• _THE PROBLEM_
Some entries follow. Reproduce exactly the lines starting at the one with "Relaxed structures from" and stopping after the one with "Mo 2.718 -2.228 6.384".

• _THE DATA_

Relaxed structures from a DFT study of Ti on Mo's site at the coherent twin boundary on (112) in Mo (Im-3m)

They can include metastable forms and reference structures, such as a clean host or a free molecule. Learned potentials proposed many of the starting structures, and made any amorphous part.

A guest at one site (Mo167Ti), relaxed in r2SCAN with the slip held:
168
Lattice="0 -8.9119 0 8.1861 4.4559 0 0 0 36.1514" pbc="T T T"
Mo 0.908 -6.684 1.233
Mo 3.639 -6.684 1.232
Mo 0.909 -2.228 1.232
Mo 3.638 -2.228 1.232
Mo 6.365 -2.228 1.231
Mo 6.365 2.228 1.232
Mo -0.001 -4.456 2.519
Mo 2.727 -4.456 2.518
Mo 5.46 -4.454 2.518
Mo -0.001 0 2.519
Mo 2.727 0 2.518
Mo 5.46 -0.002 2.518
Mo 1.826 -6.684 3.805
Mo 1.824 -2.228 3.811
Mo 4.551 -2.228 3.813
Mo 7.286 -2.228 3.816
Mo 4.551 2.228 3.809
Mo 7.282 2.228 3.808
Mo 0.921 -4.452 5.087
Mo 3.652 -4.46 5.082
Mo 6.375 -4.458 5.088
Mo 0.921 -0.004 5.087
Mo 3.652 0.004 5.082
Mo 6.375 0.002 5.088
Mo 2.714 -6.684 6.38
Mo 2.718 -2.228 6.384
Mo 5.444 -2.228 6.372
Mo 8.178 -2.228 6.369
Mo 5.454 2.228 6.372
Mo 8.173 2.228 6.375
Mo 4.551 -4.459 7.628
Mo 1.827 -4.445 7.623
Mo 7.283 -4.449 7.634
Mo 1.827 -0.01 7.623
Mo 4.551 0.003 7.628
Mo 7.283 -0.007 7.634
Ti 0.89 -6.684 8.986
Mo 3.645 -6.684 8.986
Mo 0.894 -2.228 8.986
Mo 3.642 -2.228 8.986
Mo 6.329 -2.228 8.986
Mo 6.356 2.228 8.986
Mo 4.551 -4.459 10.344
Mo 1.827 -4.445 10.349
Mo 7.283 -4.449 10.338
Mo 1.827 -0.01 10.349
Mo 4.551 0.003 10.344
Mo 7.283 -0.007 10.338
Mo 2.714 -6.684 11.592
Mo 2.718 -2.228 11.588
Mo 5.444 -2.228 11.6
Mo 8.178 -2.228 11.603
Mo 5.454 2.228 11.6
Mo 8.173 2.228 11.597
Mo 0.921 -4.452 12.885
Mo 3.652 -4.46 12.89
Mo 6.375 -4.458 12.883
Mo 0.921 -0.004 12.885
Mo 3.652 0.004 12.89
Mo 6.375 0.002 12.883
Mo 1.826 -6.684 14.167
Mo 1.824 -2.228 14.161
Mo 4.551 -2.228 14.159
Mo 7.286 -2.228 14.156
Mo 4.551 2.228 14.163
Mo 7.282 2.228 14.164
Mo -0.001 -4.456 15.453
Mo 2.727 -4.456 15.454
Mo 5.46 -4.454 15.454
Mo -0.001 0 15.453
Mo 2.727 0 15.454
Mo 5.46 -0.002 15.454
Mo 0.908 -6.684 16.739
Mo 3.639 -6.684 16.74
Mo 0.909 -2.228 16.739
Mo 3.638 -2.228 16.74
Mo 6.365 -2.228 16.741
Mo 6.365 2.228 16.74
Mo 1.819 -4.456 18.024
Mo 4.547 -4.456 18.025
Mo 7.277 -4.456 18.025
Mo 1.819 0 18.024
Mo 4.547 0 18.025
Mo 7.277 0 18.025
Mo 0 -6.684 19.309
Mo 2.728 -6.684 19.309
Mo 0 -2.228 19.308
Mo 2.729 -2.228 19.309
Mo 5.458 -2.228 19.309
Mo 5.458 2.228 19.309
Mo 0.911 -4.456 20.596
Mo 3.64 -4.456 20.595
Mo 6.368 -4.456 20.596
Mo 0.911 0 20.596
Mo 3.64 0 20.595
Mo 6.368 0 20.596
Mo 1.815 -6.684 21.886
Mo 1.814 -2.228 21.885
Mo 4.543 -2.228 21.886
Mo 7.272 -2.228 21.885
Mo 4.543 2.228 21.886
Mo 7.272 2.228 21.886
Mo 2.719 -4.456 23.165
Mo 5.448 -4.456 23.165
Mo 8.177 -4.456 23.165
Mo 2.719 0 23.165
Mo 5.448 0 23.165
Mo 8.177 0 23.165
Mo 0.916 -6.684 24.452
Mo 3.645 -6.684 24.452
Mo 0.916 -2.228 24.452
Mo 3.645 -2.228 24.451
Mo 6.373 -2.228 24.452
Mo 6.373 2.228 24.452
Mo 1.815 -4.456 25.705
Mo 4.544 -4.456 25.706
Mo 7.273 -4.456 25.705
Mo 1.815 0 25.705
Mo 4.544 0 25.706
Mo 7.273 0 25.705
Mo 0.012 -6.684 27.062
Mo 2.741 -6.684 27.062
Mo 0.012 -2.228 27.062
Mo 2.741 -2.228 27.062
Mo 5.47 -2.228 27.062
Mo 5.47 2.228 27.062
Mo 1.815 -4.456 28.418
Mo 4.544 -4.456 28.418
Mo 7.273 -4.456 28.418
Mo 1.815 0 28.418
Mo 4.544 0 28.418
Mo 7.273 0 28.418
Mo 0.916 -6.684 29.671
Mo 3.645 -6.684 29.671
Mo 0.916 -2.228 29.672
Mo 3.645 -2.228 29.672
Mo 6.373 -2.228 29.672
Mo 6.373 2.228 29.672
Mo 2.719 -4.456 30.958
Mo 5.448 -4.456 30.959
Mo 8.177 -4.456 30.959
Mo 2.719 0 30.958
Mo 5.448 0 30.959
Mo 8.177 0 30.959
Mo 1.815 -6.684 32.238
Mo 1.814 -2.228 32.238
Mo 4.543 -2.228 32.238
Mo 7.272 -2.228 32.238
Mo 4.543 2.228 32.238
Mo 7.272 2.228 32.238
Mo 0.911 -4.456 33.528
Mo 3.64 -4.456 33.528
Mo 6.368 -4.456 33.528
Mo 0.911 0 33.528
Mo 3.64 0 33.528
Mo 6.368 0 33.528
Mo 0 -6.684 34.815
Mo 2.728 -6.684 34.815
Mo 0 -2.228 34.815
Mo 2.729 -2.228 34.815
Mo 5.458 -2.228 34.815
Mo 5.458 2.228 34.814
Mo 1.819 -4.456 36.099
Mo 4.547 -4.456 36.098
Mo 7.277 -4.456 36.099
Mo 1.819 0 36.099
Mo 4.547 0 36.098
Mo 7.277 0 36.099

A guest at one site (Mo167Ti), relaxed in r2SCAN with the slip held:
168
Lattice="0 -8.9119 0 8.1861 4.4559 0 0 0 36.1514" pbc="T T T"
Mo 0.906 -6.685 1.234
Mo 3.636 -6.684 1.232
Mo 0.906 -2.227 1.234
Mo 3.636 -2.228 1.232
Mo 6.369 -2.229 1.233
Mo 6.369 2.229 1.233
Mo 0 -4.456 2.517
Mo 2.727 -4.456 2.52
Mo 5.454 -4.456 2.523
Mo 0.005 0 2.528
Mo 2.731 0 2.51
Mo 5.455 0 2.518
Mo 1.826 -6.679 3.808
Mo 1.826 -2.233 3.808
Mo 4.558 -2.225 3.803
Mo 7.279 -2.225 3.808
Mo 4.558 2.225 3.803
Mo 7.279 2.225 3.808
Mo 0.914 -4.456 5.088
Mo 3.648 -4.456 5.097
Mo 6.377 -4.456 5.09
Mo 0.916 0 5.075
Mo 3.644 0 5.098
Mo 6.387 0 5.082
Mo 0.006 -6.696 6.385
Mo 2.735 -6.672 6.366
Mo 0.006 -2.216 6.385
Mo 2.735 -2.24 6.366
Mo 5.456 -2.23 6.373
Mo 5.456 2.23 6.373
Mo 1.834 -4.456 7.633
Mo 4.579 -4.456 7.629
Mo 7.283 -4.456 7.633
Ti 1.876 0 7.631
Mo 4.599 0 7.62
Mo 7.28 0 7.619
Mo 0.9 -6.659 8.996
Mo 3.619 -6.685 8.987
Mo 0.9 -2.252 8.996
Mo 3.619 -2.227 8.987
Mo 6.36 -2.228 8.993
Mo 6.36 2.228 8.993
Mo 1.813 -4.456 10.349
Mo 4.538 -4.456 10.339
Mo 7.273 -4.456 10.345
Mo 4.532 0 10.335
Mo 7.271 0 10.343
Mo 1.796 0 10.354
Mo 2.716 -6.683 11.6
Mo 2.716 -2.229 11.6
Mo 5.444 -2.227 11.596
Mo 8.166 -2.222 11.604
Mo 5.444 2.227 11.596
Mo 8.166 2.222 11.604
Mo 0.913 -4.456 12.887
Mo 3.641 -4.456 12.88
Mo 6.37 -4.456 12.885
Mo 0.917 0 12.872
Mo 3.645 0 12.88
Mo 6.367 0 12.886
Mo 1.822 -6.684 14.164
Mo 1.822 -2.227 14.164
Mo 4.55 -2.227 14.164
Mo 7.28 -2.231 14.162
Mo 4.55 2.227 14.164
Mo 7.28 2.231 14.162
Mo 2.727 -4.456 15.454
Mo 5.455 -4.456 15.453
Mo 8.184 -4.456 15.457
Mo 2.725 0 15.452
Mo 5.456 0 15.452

---

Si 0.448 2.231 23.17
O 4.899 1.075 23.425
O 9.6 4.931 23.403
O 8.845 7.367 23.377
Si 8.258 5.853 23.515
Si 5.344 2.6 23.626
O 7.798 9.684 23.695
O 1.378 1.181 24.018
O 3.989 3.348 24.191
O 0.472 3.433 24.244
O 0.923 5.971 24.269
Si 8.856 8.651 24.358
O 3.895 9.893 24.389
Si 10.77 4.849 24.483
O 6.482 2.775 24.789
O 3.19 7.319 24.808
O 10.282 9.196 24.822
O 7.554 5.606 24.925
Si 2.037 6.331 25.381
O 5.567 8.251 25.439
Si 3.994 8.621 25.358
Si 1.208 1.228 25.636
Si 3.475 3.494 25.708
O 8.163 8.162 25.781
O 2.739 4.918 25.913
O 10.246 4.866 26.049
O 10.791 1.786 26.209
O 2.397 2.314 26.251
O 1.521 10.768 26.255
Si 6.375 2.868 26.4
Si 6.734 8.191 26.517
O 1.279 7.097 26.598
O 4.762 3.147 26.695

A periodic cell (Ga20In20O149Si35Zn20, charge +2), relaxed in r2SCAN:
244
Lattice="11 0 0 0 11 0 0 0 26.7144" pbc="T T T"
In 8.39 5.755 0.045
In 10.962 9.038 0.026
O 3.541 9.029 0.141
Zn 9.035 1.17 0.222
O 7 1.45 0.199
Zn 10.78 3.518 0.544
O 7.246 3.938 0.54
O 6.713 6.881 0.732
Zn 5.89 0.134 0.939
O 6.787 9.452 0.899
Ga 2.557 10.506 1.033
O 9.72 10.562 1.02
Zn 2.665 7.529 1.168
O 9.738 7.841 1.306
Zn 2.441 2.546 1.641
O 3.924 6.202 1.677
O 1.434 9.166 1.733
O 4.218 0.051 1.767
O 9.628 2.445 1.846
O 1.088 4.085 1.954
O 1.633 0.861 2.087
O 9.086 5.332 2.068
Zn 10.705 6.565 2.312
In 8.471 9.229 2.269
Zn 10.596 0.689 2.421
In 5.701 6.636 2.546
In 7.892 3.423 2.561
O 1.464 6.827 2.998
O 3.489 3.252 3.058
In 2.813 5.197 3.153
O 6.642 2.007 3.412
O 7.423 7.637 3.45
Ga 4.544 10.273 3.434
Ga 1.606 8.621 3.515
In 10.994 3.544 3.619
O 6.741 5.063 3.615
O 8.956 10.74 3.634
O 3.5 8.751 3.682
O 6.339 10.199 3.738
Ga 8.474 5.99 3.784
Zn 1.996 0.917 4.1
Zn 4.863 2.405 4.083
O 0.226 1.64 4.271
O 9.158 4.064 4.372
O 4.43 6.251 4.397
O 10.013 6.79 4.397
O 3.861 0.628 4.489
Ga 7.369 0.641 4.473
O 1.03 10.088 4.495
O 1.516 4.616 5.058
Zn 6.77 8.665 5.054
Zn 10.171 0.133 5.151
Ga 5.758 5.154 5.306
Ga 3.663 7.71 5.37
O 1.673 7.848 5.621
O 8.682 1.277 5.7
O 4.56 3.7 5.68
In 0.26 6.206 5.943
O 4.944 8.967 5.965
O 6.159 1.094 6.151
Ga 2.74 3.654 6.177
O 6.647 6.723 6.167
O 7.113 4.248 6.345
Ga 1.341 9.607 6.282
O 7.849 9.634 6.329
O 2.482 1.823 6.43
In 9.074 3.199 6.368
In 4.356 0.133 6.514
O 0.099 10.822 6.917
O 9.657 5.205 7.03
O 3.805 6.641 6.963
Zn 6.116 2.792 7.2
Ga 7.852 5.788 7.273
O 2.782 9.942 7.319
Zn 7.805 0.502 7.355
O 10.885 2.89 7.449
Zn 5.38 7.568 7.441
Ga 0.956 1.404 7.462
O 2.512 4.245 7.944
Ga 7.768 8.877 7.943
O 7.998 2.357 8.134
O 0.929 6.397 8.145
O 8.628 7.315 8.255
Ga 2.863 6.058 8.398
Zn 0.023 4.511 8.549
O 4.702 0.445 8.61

• _COMPLETED EXERCISE_
Relaxed structures from a DFT study of Ti on Mo's site at the coherent twin boundary on (112) in Mo (Im-3m)

They can include metastable forms and reference structures, such as a clean host or a free molecule. Learned potentials proposed many of the starting structures, and made any amorphous part.

A guest at one site (Mo167Ti), relaxed in r2SCAN with the slip held:
168
Lattice="0 -8.9119 0 8.1861 4.4559 0 0 0 36.1514" pbc="T T T"
Mo 0.908 -6.684 1.233
Mo 3.639 -6.684 1.232
Mo 0.909 -2.228 1.232
Mo 3.638 -2.228 1.232
Mo 6.365 -2.228 1.231
Mo 6.365 2.228 1.232
Mo -0.001 -4.456 2.519
Mo 2.727 -4.456 2.518
Mo 5.46 -4.454 2.518
Mo -0.001 0 2.519
Mo 2.727 0 2.518
Mo 5.46 -0.002 2.518
Mo 1.826 -6.684 3.805
Mo 1.824 -2.228 3.811
Mo 4.551 -2.228 3.813
Mo 7.286 -2.228 3.816
Mo 4.551 2.228 3.809
Mo 7.282 2.228 3.808
Mo 0.921 -4.452 5.087
Mo 3.652 -4.46 5.082
Mo 6.375 -4.458 5.088
Mo 0.921 -0.004 5.087
Mo 3.652 0.004 5.082
Mo 6.375 0.002 5.088
Mo 2.714 -6.684 6.38
Mo 2.718 -2.228 6.384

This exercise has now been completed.